▶ WORK INSTRUCTIONS
Once you have located the line containing "atom -1.8 eV/atom" in the material below, return it exactly along with each line after it through the line containing "moment 0.0 μ_B/atom".

▶ TASK MATERIAL
Compound  Symmetry  Theory  Result
Sr2ThTe4  Cmmm  r2SCAN  formation energy per atom -1.8 eV/atom
Zr₃Cu₄Si₄ (zirconium copper silicide)  Immm  r2SCAN  spectral width of the hyperbolic region 0.00 eV; CIELAB chroma 2; lightness L* 77; a* -1; CIE b* -2; lowest plasma energy E_p over electric-field directions 3.15 eV
AlTaO₄ (aluminum tantalum oxide)  I4₁md  r2SCAN  effective mass of electrons 1.36 m_e
Cs₂ZrSeCl₄  Cmcm  HSE06  computed smallest valence-to-conduction band separation at the same k-point 2.13 eV
BaSn₂Te₂S  Imm2  r2SCAN  magnetic moment 0.0 μ_B/atom
Sc4N3S  P63/mmc  r2SCAN  crystal density 4.11 g/cm^3; E_compound − E_competing phases 21 meV atom⁻¹; E_coh per atom 6.32 eV/atom; DOS at E_F 0.16 per eV per atom
LaGeSbO₆  P312  HSE06  formation energy per atom -2.2 eV/atom
PdAu2  Immm  r2SCAN  crystal density 16.60 g/cm^3; E_compound − E_competing phases 3 meV atom⁻¹; DOS at E_F 0.31 per eV per atom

▶ WRITTEN ANSWER
Sr2ThTe4  Cmmm  r2SCAN  formation energy per atom -1.8 eV/atom
Zr₃Cu₄Si₄ (zirconium copper silicide)  Immm  r2SCAN  spectral width of the hyperbolic region 0.00 eV; CIELAB chroma 2; lightness L* 77; a* -1; CIE b* -2; lowest plasma energy E_p over electric-field directions 3.15 eV
AlTaO₄ (aluminum tantalum oxide)  I4₁md  r2SCAN  effective mass of electrons 1.36 m_e
Cs₂ZrSeCl₄  Cmcm  HSE06  computed smallest valence-to-conduction band separation at the same k-point 2.13 eV
BaSn₂Te₂S  Imm2  r2SCAN  magnetic moment 0.0 μ_B/atom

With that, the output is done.